What you should do: Take the data below and copy exactly the lines starting at the one with "layer; with estimated vibrations)?" and finishing at the one with "Q: What does transition-state theory on optB88-vdW//r²SCAN+rVV10", both included.

Data for the task:
Q: What does transition-state theory on rev-vdW-DF2//r²SCAN+rVV10 give for the reaction [CH2O3S]H* + RuO4 → [CH2O3S]ORuO2(OH)* at a full inhibitor layer of methanesulfonic acid (bound by MeSO3H + OH* → CH3SO3* + H2O; 3.4 per nm²) on a-SiO2 slab with 4.1 surface OH per nm² (lateral cell area 1.45 nm², under 10 Pa of gas) (remark: not checked against measurements; an unconfirmed saddle; one patch of a glass that a learned potential made; the slab has a lower form; with estimated vibrations)?
A: The Arrhenius activation energy of the reaction from the adsorbed state (250 °C) is 1.28 eV, the log10 of the rate constant of the reaction from the adsorbed state in s⁻¹ (250 °C) is -0.8, the log10 of the reverse rate constant in s⁻¹ (250 °C) is -4.4 and the log10 of the reaction probability per collision (250 °C) is -13.5.

Q: What does transition-state theory on r²SCAN+rVV10 give for the reaction Ru(EtCp)2 → C14H17Ru* + H* (by C-H scission; Ru(EtCp)2 = bis(ethylcyclopentadienyl)ruthenium) at a full inhibitor layer of methoxytrimethylsilane (bound by SiMe3(OMe) → SiC4H11O* + ½ H2; 2.5 per nm²) on Ru(0001) (clean surface) (lateral cell area 1.57 nm², under 10 Pa of gas) (remark: not checked against measurements; an unconfirmed saddle; with estimated vibrations)?
A: The Arrhenius activation energy of the reaction from the adsorbed state (250 °C) is 1.02 eV, the log10 of the prefactor of the reaction from the adsorbed state in s⁻¹ (250 °C) is 12.8, the log10 of the rate constant of the reaction from the adsorbed state in s⁻¹ (250 °C) is 3.0, the log10 of the reverse rate constant in s⁻¹ (250 °C) is 3.2 and the log10 of the reaction probability per collision (250 °C) is -9.5.

Q: What does transition-state theory on HSE06-D3(BJ)//r²SCAN+rVV10 give for the reaction [C5H7O2]* + Mo(PhEt)2 → [C5H7O2]Mo(PhEt)* + PhEt (Mo(PhEt)2 = bis(ethylbenzene)molybdenum) at a full inhibitor layer of acetylacetone (enol) (bound by Hacac + NH2* → C5H7O2* + NH3; 3.4 per nm²), less one molecule per cell, on a-Si3N4 with 4.3 NH2/nm² and 4.3 NH/nm² (lateral cell area 1.16 nm², under 10 Pa of gas) (remark: not checked against measurements; crowded by its periodic images; from a constrained structure, not a true saddle; its edge-sharing tetrahedra may be unusually reactive; one patch of a glass that a learned potential made; the slab has a lower form; the top may be a constrained point on the way into the layer; with estimated vibrations)?
A: The Arrhenius activation energy of the reaction from the adsorbed state (250 °C) is 1.68 eV and the log10 of the rate constant of the reaction from the adsorbed state in s⁻¹ (250 °C) is -4.6.

Q: What does transition-state theory on optB88-vdW//r²SCAN+rVV10 give for the reaction Hf(OiPr)4 → C12H27HfO4* + H* (by C-H scission; Hf(OiPr)4 = tetraisopropoxohafnium) at a full inhibitor layer of acetic acid (bound by AcOH → C2H3O2* + ½ H2; 7.4 per nm²) on W(110) (clean surface) (lateral cell area 1.48 nm², under 10 Pa of gas) (remark: not checked against measurements; from a constrained structure, not a true saddle; the inhibitors move aside, over an unknown barrier; with estimated vibrations)?
A: The Arrhenius activation energy of the reaction from the adsorbed state (250 °C) is 4.33 eV, the log10 of the rate constant of the reaction from the adsorbed state in s⁻¹ (250 °C) is -32.0 and the log10 of the reaction probability per collision (250 °C) is -41.8.

Q: What does transition-state theory on r²SCAN+rVV10 give for the reaction Mo(CO)6 → Mo(CO)5* + CO at a full inhibitor layer of (dimethylamino)dimethyl(octyl)silane (bound by SiMe2(nOct)(NMe2) + H* → SiC10H23* + C2H7N; 2.7 per nm²) on a-Al2O3 slab with 7.2 surface OH per nm² (lateral cell area 1.11 nm², under 10 Pa of gas) (remark: not checked against measurements; from a constrained structure, not a true saddle; one patch of a glass that a learned potential made; the slab has a lower form; with estimated vibrations)?
A: The Arrhenius activation energy of the reaction from the adsorbed state (250 °C) is 6.38 eV, the log10 of the prefactor of the reaction from the adsorbed state in s⁻¹ (250 °C) is 12.3, the log10 of the rate constant of the reaction from the adsorbed state in s⁻¹ (250 °C) is -49.2 and the log10 of the reaction probability per collision (250 °C) is -59.8.

Q: What does transition-state theory on r²SCAN+rVV10 give for the reaction [C4H4N]* + HfCp(NMe2)3 → NMe2* + [C4H4N]Hf(C5H5)(NMe2)2 (HfCp(NMe2)3 = (cyclopentadienyl)tris(dimethylamido)hafnium) at a full inhibitor layer of pyrrole (bound by pyrrole + OH* → C4H4N* + H2O; 3.3 per nm²) on a-HfO2 slab with 6.7 surface OH per nm² (lateral cell area 1.19 nm², under 10 Pa of gas) (remark: not checked against measurements; an unconfirmed saddle; one patch of a glass that a learned potential made; with estimated vibrations)?
A: The Arrhenius activation energy of the reaction from the adsorbed state (250 °C) is 1.34 eV, the log10 of the prefactor of the reaction from the adsorbed state in s⁻¹ (250 °C) is 9.5, the log10 of the rate constant of the reaction from the adsorbed state in s⁻¹ (250 °C) is -3.4, the log10 of the reverse rate constant in s⁻¹ (250 °C) is -0.1 and the log10 of the reaction probability per collision (250 °C) is -13.9.

Task: estimate the transition-state theory on optB88-vdW//r²SCAN+rVV10 result for the reaction [C4H9S]* + SiH2I2 → I* + [C4H9S]SiH2I at a full inhibitor layer of butanethiol (bound by BuSH → C4H9S* + ½ H2; 5.6 per nm²) on bare TiN(100) slab (lateral cell area 1.78 nm², under 10 Pa of gas) (remark: not checked against measurements; a higher saddle may lie on the way; an unconfirmed saddle; other bonds change too; the reference layer relaxed to a lower form; with estimated vibrations).
Answer: Arrhenius activation energy of the reaction from the adsorbed state (400 °C) 1.79 eV, log10 of the rate constant of the reaction from the adsorbed state in s⁻¹ (400 °C) 0.0, log10 of the reverse rate constant in s⁻¹ (400 °C) 2.4 and log10 of the reaction probability per collision (400 °C) -15.0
When dissociative electron ionisation of an isolated SiFClI2 molecule into SiFI2⁺, atomic chlorine and 2 outgoing electrons is calculated with B2GP-PLYP-D3(BJ)//ωB97X-D3(BJ) (remark: not checked against measurements), the thermodynamic threshold (T = 0 K) is 11.96 eV.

Solution for this task:
Q: What does transition-state theory on HSE06-D3(BJ)//r²SCAN+rVV10 give for the reaction [C5H7O2]* + Mo(PhEt)2 → [C5H7O2]Mo(PhEt)* + PhEt (Mo(PhEt)2 = bis(ethylbenzene)molybdenum) at a full inhibitor layer of acetylacetone (enol) (bound by Hacac + NH2* → C5H7O2* + NH3; 3.4 per nm²), less one molecule per cell, on a-Si3N4 with 4.3 NH2/nm² and 4.3 NH/nm² (lateral cell area 1.16 nm², under 10 Pa of gas) (remark: not checked against measurements; crowded by its periodic images; from a constrained structure, not a true saddle; its edge-sharing tetrahedra may be unusually reactive; one patch of a glass that a learned potential made; the slab has a lower form; the top may be a constrained point on the way into the layer; with estimated vibrations)?
A: The Arrhenius activation energy of the reaction from the adsorbed state (250 °C) is 1.68 eV and the log10 of the rate constant of the reaction from the adsorbed state in s⁻¹ (250 °C) is -4.6.

Q: What does transition-state theory on optB88-vdW//r²SCAN+rVV10 give for the reaction Hf(OiPr)4 → C12H27HfO4* + H* (by C-H scission; Hf(OiPr)4 = tetraisopropoxohafnium) at a full inhibitor layer of acetic acid (bound by AcOH → C2H3O2* + ½ H2; 7.4 per nm²) on W(110) (clean surface) (lateral cell area 1.48 nm², under 10 Pa of gas) (remark: not checked against measurements; from a constrained structure, not a true saddle; the inhibitors move aside, over an unknown barrier; with estimated vibrations)?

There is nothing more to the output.